▸ **Problem requirements**
Within the entries below, how many lines carry the word "beneath"? State the number and stop.

▸ **Data for the task**
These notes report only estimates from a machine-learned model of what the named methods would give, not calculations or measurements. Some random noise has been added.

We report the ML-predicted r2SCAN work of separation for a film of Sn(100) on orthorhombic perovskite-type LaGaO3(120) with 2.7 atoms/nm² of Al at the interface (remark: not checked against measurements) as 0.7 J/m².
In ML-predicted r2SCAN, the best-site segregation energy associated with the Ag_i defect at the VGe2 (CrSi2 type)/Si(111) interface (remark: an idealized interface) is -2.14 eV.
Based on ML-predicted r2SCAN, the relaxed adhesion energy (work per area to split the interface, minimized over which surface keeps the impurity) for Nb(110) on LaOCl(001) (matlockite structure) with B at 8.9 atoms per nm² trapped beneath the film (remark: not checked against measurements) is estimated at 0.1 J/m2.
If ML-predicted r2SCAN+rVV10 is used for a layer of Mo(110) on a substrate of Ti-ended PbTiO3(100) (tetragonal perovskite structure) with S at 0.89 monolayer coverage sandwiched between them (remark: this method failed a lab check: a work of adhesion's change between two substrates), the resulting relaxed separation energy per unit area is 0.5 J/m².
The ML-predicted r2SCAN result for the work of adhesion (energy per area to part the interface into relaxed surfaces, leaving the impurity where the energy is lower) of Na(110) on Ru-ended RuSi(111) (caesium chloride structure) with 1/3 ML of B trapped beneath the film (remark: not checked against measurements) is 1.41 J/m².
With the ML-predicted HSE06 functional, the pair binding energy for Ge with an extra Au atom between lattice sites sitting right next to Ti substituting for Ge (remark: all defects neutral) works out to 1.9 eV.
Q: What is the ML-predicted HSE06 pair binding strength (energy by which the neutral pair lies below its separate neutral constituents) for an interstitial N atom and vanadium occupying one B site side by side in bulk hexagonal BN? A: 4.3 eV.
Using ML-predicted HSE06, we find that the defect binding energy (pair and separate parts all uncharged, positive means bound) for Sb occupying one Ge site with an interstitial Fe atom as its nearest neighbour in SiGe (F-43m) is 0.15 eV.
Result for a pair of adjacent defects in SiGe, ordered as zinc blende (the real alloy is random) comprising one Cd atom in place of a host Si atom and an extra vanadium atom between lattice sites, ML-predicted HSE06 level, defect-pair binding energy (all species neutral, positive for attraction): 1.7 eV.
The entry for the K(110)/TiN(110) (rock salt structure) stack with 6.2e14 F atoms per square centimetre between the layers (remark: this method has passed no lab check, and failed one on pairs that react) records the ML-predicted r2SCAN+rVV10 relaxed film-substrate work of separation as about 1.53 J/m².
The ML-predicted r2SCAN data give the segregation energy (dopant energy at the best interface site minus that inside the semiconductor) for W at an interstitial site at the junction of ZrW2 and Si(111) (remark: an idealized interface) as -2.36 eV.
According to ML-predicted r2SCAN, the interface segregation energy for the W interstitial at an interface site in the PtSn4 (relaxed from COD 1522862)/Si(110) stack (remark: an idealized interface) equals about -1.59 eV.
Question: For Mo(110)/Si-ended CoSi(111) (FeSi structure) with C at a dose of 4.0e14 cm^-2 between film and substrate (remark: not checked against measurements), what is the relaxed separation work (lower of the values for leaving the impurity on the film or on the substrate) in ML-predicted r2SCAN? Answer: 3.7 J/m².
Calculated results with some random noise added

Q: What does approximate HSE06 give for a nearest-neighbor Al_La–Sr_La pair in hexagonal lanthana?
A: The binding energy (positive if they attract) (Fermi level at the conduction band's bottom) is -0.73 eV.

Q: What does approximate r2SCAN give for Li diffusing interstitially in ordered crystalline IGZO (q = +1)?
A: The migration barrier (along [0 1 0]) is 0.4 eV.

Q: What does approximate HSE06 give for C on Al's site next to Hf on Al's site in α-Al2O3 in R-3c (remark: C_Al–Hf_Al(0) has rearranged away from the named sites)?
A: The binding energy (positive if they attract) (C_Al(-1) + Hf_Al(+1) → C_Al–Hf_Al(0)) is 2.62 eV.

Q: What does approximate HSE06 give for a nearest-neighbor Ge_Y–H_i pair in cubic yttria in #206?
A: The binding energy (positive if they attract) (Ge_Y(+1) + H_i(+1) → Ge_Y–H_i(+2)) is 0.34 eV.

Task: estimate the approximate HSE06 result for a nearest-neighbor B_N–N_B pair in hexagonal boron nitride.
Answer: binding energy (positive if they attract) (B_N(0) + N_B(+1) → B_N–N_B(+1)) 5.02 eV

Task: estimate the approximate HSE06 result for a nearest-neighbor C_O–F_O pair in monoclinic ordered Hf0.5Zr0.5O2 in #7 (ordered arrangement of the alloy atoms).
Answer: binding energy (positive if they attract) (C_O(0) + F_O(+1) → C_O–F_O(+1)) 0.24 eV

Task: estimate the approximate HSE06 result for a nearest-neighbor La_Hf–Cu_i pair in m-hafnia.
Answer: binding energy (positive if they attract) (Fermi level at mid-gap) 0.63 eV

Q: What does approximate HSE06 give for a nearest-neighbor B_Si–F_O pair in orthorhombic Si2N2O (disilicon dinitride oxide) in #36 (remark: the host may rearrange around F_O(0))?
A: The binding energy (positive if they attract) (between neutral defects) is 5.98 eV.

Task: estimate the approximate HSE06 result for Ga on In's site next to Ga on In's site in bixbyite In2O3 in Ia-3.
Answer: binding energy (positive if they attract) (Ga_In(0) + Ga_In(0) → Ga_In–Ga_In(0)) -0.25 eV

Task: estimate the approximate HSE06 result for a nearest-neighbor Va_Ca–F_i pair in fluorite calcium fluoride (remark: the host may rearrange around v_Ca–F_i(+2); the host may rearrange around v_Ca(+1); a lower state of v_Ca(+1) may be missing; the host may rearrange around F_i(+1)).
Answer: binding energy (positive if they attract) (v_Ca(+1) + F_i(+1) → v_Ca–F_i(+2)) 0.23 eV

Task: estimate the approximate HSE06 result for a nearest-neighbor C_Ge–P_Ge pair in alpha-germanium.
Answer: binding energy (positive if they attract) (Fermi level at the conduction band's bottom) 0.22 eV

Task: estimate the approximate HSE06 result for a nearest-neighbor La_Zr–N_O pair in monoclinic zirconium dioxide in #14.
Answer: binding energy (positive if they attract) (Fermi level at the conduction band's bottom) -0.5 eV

▸ **Answer for this exercise**
2